» **EXERCISE OBJECTIVE**
Repeat verbatim only the lines from the opening of the material below through the one that contains "19 meV/GPa |".

» **DATA EXTRACT**

Calculated properties

| compound | space group | system | functional | remark | result |
|---|---|---|---|---|---|
| HfZrO4 | Pc | vacancy of O next to a vacancy of O, an ordered alloy, in its lowest form at each charge | DD-r2SCAN | the pair may not be bound; its two charges lie on unlike sites or axes; not checked against measurements | trap level E$_t$ − E$_v$ (2+/4+) 4.08 eV; linear pressure coefficient of ε(+4/+2) − E$_{VBM}$ -5 meV/GPa; pressure dependence of the (+4/+2) level depth below E$_C$, d(E$_C$ − E$_T$)/dP 19 meV/GPa |
| aqueous ligand exchange [Al(H$_2$O)$_6$]³⁺ + C$_4$H$_5$NO$_4$²⁻ → [Al(C$_4$H$_5$NO$_4$)(H$_2$O)$_3$]⁺ + 3 H$_2$O | - | ligand, in any protonation state: iminodiacetate | PBE0-D3(BJ)/SMD//B3LYP-D4 with no outer waters | the same calculation in ωB97M-V/SMD missed its lab check; the method's mean absolute error on like measurements is 8.8 log units | log₁₀ K$_{bind}$ (25 °C) 31.1 |
| gas-phase dissociative electron attachment e⁻ + InMe → In⁻ + CH3 | - | - | B2GP-PLYP-D3(BJ)//ωB97X-D3(BJ) | not checked against measurements; an atom's spin-orbit lowering may be too small | 0 K thermochemical limit for the reaction 1.94 eV |
| a 4-atom Cu cluster on Si(100)-(2×1), with one NH2 and one H on each dimer, and every NH2 on the same side of the row | - | lowest form found, unreacted with the surface | rev-vdW-DF2 | the same calculation in r2SCAN+rVV10 missed its lab check; may include a change of the surface itself; an atom lies within the surface; rests on an intact structure that is metastable against reacting with the surface | formation energy per atom with respect to bulk metal 1.11 eV; E$_{bind}$ per atom, free-atom reference (positive = stable) 2.49 eV; energy cost of dividing into two surface-bound clusters with 2 and 2 atoms 0.61 eV |
| clean RuAl(110) | - | Zr atom (bonded to 4 Cl, and to Ru of the surface) of intact adsorbed ZrCl4, coverage 1.00 per nm² | RPBE ΔSCF on r2SCAN+rVV10 geometries | not checked against measurements; less sure for a transition metal in a compound | XPS chemical shift of Zr 3d5/2 vs. Zr bonded to 4 Cl in ZrCl$_4$(g) (adsorbate-free surface work function added) -4.32 eV |
| H at an interstitial site in a-In$_2$O$_3$ | - | charge -1, as a hydroxyl whose O is bonded to In at 2.19 Å, In at 2.24 Å, In at 2.28 Å, with the next O 1.56 Å from H | r2SCAN meta-GGA | a learned potential made the glass; this method's wavenumbers just missed their lab check | harmonic wavenumber of the O–H stretching mode 2937 cm-1; O–H bond length 1.004 Å; H Bader charge 0.61 e |
| amorphous Ga-Zn oxide (Ga:Zn = 1:2) | - | Zn atom (neighbours O at 1.92, 1.93 and 1.93 Å; nearest metal Zn at 2.91 Å; 2.05 Å from the defect) at an O vacancy (charge +1; the missing O was bonded to 4 Zn; nearest metals Zn at 1.8 Å, Zn at 2.0 Å, Zn at 2.1 Å, Ga at 2.9 Å and Zn at 3.0 Å) | LAK on r2SCAN geometries | not checked against measurements; a learned potential made the glass; the isotropic part lacks core polarization; this form is never the stable one in HSE06 | Fermi contact term a$_{iso}$ for ⁶⁷Zn 45.7 MHz; ⁶⁷Zn hyperfine coupling A$_{xx}$ (smallest-magnitude principal value) 41.4 MHz; ⁶⁷Zn hyperfine principal value (intermediate in magnitude) 42.1 MHz; largest-magnitude ⁶⁷Zn A-tensor principal component 53.5 MHz |
| Ru(CH$_2$CHCHCH$_2$)(CO)$_2$ + HCl → RuH(CH$_2$CHCHCH$_2$)Cl(CO)$_2$ (gas phase, oxidative addition) | - | - | transition-state theory with Eckart tunneling on ωB97M-V//ωB97X-D3(BJ) | this method missed its lab check on rates; part of the path wasn't followed, so the barrier may be higher; overstated, as the saddle lies below the reactants; may be far slower at low pressure | log10 of the ratio of reaction rate to collision rate at 100 °C in the high-pressure limit -1.4; log10 of the ratio of reaction rate to collision rate at 200 °C in the high-pressure limit -2.0; log10 of the ratio of reaction rate to collision rate at 300 °C in the high-pressure limit -2.4; log10 of the ratio of reaction rate to collision rate at 400 °C in the high-pressure limit -2.7 |
| a-InGaZnO (In:Ga:Zn = 2:2:1) | - | O atom (neighbours Ga at 1.85 Å (which has 4 O), Ga at 1.91 Å (5 O), In at 2.27 Å (6 O)), defect-free, quenched sample 5 | r2SCAN ΔSCF | not checked against measurements; a learned potential made the glass | O 1s core-level shift (CLS) from the mean O binding energy in the pristine film 0.40 eV |
| OH-terminated α-cristobalite SiO$_2$(101) (4.9 single silanols/nm²) | - | etch step (*CH2)2(*O)SiF + HF(g) + HF(g) → (*CH2)(*O)SiF2 + *CH3 + HF(g) (HF breaking the Si-C back bond, with a second HF as the proton's relay; CH2 in place of two of the site's O neighbours), 1.63 nm² cell | ωB97M-V//r2SCAN+rVV10 | r2SCAN+rVV10 missed its lab check on barriers | intrinsic activation energy (relative to the adsorbed reactant) 2.69 eV; ΔE$_{TS}$ (relative to the separated reactants) 1.61 eV; backward barrier from the adsorbed product state 2.95 eV |
| dissociation of adsorbed AlH into adsorbed Al and H on Ir(111) | - | - | harmonic transition-state theory on rev-vdW-DF2 | this method missed its lab check on barriers; an earlier saddle may be higher | base-10 logarithm of the forward reaction rate constant in s⁻¹ at 200 °C 11.6; base-10 logarithm of the forward reaction rate constant in s⁻¹ at 300 °C 11.9; base-10 logarithm of the forward reaction rate constant in s⁻¹ at 400 °C 12.1; log10 of the reverse rate coefficient in s⁻¹ per surface site at 300 °C, for unit coverages of the reacting species 11.8 |
| two H at a single O vacancy site in amorphous In Zn oxide with In and Zn in the atomic ratio 5:1 | - | Fermi level at the conduction band minimum, against ½O2 and ½H2 | DD-PBE0 | a learned potential made the glass; not checked against measurements | formation energy spread (1σ) over sites at charge +2 0.36 eV; formation energy spread (1σ) over sites at charge 0 0.40 eV |
| monoclinic hafnium oxide | - | hafnium-site lithium, charge -2, spin 1/2, about C1 symmetry, nucleus: O with 1 Li at 1.93 Å and 2 Hf at 1.95 to 2.02 Å, 2.81 Å from the atom with the most spin | DD-PBE0 on HSE06 geometries | this charge is never the stable one | isotropic part of the ¹⁷O hyperfine tensor -5.06 MHz; anisotropic ¹⁷O hyperfine coupling constant b (A∥ = a + 2b) -3.33 MHz; ¹⁷O NQCC 1.40 MHz; integrated spin magnetization in the atom's Voronoi volume 0.018 electrons |
| B_Si with an additional H near the a-SiO$_2$/a-InGaZnO$_4$ interface, model 2 | - | 3.0 Å into the amorphous SiO2 from interface 1 | HSE06 hybrid DFT | one site in one model; includes a wider rearrangement of the stack; not checked against measurements | binding energy of H relative to a free H atom (positive if bound), Fermi level at midgap of amorphous InGaZnO$_4$ 5.03 eV; energy required to remove the H atom to a free atom, with the Fermi level at the CBM of amorphous InGaZnO$_4$ 3.71 eV |
| anatase TiO2 with 1 Er for Ti and 1 F for O in 8 formula units | - | lowest arrangement found, stress-free, space group Cmm2, the ideal anatase cell's axes a ≤ b | PBEsol on r2SCAN+rVV10 geometries | this method missed its lab check | aa component of the electronic dielectric tensor 5.78; b-axis optical permittivity 6.25; ε$_∞$ along c 5.66 |
| adatom on Rh(111) | - | reaction RhCl2* + CO(g) → RhCl2(CO)* at the added Rh atom (originally bonded to 3 Rh), 1.55 nm² cell | RPBE//r2SCAN+rVV10 | not checked against measurements; a state may be metastable; its electronic state is in doubt; r2SCAN+rVV10's magnetism here may be an artefact | energy change on ligand uptake -1.28 eV |
| H interstitial in amorphous Ga-Zn-O (Ga:Zn = 2:1) | - | 168-atom sample no. 1 | HSE06 (relaxed in HSE06) | a learned potential made the glass; the activation energy is too high, to judge by measurements | E$_m$ (long-range, from the deepest site), q = +1 1.37 eV |
| polar orthorhombic HfO$_2$ (space group Pca2_1) with 6.25% of the cations replaced by Y and 3.12% of the anions replaced by F | - | stress-free, one quasi-random Hf30Y2O62F2 cell | r2SCAN meta-GGA | not checked against measurements | a-axis lattice parameter 5.266 Å; lattice constant b 5.049 Å; c lattice parameter 5.086 Å |
| wurtzite AlN co-doped with Be (8.33% of cation sites) and Si (8.33% of cation sites) | - | stress-free, one quasi-random Al40Be4Si4N48 cell, single domain | DFT (PBEsol) | not checked against measurements | stiffness tensor element c$_{11}$ 382 GPa; stiffness tensor element c$_{12}$ 134 GPa; stiffness tensor element c$_{13}$ 106 GPa; stiffness tensor element c$_{33}$ 349 GPa; stiffness tensor element c$_{44}$ 113 GPa |
| Si$_4$O$_5$N$_2$ (amorphous) | - | reaction Si-N + HF → Si-F + H-N of one molecule with one Si-N bond, lowest found in a search over such bonds | PBE0-D3(BJ) on r2SCAN+rVV10 geometries | the same calculation in r2SCAN+rVV10 missed its lab check on reaction energies; a learned potential made the glass | energy change on reaction, starting from the free gas and the gas-free glass (negative when favoured) -2.84 eV |
| the aqueous equilibrium [NbOCl(OH)3(H2O)]⁻ + Cl⁻ + H⁺ ⇌ [NbOCl2(OH)2(H2O)]⁻ + H2O | - | - | DLPNO-CCSD(T)/CBS//B3LYP-D4 plus ωB97M-V/SMD solvation with no outer waters and a literature proton hydration energy | not checked against measurements, and ωB97M-V/SMD's mean absolute error on binding constants is 8.1 log units | log10 equilibrium constant (25 °C) 10.6 |
| a-InGaZnO$_4$ | - | In atom (neighbours O at 2.10, 2.15, 2.17, 2.25, 2.27 and 2.54 Å; nearest metal Ga at 3.00 Å; 3.88 Å from the defect) at an O vacancy holding one H (charge 0; as H on metal; the missing O was bonded to 1 In, 1 Ga and 1 Zn; nearest metals Ga at 1.8 Å, Zn at 2.1 Å, In at 2.5 Å, Zn at 2.7 Å and Zn at 3.2 Å) | r2SCAN meta-GGA | a learned potential made the glass; it may ionize in a larger cell; this form is never the stable one in HSE06 | s-orbital spin population in the atom's PAW sphere 0.007 electrons; p-orbital spin population in the atom's PAW sphere 0.003 electrons; on-site d spin population (PAW sphere) 0.001 electrons |
| gaseous SbEt2 | - | name: diethylantimony | ωB97M-V//ωB97X-D3(BJ) | - | cation energy change on optimisation from the neutral molecule's geometry -0.19 eV; negative-ion energy change on relaxing from the neutral's geometry -0.05 eV |
| tetragonal tin monoxide | - | tin-site bismuth | HSE06 + a hydrogenic model with r2SCAN's band mass | an unsure finite-size correction; spin-orbit coupling matters here, and is left out; this method missed its lab check | trap level E$_t$ − E$_v$ (0/1+) 0.33 eV; trap depth E$_c$ − E$_t$ (0/1+) 0.01 eV |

» **RESPONSE FOR THIS EXERCISE**
Calculated properties

| compound | space group | system | functional | remark | result |
|---|---|---|---|---|---|
| HfZrO4 | Pc | vacancy of O next to a vacancy of O, an ordered alloy, in its lowest form at each charge | DD-r2SCAN | the pair may not be bound; its two charges lie on unlike sites or axes; not checked against measurements | trap level E$_t$ − E$_v$ (2+/4+) 4.08 eV; linear pressure coefficient of ε(+4/+2) − E$_{VBM}$ -5 meV/GPa; pressure dependence of the (+4/+2) level depth below E$_C$, d(E$_C$ − E$_T$)/dP 19 meV/GPa |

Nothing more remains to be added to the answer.